• **ABOUT THIS EXERCISE**
Restate word for word the lines in the listing below, starting at the line containing "H 2.656 3.63 14.913" and ending at the line containing "Zr 11.705 3.206 16.666", both included; leave out the rest.

• **ENTRIES PROVIDED**

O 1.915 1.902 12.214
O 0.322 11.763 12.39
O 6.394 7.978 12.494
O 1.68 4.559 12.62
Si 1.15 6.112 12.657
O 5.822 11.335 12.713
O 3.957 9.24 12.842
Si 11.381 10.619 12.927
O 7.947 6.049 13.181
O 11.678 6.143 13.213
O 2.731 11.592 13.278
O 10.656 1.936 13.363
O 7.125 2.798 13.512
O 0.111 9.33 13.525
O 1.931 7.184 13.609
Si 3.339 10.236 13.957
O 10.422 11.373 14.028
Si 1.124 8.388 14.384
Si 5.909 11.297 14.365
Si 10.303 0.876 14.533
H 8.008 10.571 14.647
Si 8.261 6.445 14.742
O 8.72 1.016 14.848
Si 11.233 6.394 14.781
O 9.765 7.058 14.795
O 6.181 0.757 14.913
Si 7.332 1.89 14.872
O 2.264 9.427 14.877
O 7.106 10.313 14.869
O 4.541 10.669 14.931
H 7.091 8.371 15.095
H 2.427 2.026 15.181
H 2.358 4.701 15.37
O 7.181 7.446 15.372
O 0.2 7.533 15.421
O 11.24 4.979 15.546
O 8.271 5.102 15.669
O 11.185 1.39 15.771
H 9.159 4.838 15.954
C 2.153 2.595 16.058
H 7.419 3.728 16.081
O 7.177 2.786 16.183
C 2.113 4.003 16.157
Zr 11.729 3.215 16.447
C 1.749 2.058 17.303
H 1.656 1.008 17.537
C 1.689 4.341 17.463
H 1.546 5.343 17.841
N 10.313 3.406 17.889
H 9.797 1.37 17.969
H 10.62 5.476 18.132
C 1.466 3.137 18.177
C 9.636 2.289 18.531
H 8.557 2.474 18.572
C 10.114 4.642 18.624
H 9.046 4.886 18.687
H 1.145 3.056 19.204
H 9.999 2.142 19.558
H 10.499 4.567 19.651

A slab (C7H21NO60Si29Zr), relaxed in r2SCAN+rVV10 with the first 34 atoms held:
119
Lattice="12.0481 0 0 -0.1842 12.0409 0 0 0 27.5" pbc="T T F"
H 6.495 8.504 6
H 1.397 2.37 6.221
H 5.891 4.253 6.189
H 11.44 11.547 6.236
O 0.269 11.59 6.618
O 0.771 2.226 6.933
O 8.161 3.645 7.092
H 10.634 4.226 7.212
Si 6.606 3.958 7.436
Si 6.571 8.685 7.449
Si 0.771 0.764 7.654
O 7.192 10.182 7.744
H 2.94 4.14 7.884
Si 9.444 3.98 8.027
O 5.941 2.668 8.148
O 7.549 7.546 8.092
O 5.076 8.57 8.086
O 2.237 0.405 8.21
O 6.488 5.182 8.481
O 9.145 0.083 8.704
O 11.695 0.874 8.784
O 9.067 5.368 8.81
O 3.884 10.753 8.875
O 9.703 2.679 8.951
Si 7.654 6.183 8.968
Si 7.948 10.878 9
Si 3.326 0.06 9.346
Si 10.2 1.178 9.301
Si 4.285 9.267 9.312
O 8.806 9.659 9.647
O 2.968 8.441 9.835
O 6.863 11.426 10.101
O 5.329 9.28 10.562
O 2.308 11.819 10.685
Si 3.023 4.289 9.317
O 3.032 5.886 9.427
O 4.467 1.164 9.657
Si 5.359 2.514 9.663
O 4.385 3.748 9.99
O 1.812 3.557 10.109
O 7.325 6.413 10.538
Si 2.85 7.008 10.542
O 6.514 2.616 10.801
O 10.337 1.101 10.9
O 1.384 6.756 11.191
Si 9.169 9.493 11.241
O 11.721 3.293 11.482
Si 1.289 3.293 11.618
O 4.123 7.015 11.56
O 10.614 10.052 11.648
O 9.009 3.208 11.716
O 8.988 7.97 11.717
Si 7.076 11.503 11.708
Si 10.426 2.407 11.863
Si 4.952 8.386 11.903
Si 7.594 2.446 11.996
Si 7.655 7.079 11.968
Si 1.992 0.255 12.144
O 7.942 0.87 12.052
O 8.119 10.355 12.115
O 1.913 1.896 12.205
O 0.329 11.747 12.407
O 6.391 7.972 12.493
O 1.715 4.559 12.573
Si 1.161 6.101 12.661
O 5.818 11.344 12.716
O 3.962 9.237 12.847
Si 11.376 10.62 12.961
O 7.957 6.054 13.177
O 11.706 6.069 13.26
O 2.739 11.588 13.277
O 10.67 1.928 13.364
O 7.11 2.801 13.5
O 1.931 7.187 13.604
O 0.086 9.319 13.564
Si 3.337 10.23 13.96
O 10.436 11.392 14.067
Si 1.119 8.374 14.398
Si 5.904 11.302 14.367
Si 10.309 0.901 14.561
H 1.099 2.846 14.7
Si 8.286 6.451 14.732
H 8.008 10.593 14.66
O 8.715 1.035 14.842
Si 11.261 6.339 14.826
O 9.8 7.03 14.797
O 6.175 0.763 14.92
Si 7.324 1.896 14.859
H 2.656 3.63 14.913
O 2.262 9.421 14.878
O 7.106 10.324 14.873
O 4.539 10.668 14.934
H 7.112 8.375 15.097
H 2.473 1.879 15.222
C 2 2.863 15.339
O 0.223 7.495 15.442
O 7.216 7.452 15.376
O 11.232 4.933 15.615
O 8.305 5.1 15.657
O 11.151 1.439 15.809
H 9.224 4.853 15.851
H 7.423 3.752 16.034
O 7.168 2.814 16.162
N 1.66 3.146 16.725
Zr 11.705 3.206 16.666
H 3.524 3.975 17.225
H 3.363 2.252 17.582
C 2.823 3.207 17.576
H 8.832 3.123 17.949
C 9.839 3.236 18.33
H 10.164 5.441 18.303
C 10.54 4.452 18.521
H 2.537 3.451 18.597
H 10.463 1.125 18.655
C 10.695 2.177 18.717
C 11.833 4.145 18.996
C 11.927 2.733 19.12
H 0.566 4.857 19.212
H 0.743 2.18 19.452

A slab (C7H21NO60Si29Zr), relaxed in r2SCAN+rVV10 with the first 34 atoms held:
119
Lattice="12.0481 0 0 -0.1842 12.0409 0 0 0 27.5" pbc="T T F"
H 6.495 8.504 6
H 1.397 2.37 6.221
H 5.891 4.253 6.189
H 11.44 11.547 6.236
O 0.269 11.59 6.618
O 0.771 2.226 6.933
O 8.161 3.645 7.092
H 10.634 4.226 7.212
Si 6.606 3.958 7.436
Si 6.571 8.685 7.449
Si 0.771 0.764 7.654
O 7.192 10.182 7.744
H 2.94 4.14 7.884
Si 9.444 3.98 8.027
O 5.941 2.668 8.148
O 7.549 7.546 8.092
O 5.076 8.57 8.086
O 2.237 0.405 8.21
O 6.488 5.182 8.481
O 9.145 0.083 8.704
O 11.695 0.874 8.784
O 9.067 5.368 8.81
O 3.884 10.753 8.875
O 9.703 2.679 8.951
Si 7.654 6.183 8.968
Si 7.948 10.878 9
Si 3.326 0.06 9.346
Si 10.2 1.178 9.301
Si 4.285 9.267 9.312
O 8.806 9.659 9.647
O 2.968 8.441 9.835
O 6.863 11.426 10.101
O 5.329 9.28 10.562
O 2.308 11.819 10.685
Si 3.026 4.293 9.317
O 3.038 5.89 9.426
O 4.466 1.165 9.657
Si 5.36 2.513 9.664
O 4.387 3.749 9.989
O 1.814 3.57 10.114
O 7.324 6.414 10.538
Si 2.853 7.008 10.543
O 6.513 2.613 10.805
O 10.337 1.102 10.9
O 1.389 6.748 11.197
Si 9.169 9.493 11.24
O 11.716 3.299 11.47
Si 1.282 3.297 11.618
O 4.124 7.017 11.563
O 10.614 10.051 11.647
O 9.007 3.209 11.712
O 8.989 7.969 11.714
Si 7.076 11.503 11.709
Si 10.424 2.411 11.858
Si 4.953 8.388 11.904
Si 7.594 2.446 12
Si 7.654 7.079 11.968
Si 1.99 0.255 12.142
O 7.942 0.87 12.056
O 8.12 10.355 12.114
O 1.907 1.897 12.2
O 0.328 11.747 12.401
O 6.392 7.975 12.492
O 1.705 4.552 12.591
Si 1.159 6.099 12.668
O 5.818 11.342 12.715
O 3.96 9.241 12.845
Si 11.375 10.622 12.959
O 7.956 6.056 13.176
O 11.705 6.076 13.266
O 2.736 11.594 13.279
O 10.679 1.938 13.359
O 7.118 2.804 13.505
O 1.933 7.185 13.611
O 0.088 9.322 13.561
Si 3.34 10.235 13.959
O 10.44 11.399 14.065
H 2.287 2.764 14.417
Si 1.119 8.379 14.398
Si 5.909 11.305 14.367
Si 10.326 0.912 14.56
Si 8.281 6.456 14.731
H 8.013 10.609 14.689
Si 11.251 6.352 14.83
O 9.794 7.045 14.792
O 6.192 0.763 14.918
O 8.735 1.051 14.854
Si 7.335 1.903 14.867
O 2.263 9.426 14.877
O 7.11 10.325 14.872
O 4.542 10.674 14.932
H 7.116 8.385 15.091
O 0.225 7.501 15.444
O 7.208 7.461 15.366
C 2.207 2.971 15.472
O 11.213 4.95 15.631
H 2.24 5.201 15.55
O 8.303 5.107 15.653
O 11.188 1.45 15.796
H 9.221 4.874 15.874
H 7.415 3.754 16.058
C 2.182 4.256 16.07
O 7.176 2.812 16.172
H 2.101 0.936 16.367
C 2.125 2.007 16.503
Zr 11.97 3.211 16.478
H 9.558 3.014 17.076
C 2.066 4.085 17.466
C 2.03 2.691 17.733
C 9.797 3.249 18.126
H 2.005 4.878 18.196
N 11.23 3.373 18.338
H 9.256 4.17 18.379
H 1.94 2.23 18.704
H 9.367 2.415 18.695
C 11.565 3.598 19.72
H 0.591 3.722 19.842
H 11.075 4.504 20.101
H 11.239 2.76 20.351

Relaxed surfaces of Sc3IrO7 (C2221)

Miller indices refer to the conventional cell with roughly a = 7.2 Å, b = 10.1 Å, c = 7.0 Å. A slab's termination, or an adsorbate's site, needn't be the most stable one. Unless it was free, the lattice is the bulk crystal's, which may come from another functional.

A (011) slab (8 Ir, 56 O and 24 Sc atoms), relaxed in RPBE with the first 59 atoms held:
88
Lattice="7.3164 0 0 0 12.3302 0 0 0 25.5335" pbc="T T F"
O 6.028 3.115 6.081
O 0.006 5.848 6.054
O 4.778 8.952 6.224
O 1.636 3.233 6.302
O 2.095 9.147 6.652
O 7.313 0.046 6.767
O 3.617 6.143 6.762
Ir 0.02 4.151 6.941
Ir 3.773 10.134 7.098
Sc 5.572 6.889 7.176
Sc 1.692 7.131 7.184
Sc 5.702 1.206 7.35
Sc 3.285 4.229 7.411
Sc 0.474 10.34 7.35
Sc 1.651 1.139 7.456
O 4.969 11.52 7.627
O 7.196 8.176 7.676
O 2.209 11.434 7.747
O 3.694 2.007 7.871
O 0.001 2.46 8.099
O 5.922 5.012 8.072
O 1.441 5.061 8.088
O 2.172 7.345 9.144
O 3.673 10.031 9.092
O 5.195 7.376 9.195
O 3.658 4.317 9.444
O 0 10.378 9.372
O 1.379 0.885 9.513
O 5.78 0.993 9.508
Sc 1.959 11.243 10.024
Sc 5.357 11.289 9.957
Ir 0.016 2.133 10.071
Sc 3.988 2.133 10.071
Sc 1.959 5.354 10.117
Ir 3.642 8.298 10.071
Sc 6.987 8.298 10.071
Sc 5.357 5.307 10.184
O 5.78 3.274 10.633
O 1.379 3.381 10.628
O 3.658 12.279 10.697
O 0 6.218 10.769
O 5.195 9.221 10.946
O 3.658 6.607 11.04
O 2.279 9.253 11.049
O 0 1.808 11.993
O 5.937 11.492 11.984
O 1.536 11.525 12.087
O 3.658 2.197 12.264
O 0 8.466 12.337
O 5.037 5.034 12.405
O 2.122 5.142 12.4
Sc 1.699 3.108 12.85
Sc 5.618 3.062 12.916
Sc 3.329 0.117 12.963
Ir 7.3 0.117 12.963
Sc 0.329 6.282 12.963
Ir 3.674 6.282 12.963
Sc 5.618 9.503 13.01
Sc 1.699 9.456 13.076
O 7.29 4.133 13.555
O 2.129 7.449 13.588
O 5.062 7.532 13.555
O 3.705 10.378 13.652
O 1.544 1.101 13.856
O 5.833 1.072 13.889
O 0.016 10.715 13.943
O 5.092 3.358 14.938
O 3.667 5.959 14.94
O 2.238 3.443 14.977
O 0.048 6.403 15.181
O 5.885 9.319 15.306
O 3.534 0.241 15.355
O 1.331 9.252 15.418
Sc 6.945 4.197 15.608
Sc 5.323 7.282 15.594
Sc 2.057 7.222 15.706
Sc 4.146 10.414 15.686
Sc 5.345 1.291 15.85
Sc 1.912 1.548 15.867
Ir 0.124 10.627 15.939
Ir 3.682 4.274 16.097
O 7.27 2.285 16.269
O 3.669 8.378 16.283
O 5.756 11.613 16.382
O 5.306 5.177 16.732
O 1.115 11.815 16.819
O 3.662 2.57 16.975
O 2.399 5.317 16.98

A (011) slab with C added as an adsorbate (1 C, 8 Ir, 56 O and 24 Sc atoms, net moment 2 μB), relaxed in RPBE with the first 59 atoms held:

• **SOLUTION BELOW**
H 2.656 3.63 14.913
O 2.262 9.421 14.878
O 7.106 10.324 14.873
O 4.539 10.668 14.934
H 7.112 8.375 15.097
H 2.473 1.879 15.222
C 2 2.863 15.339
O 0.223 7.495 15.442
O 7.216 7.452 15.376
O 11.232 4.933 15.615
O 8.305 5.1 15.657
O 11.151 1.439 15.809
H 9.224 4.853 15.851
H 7.423 3.752 16.034
O 7.168 2.814 16.162
N 1.66 3.146 16.725
Zr 11.705 3.206 16.666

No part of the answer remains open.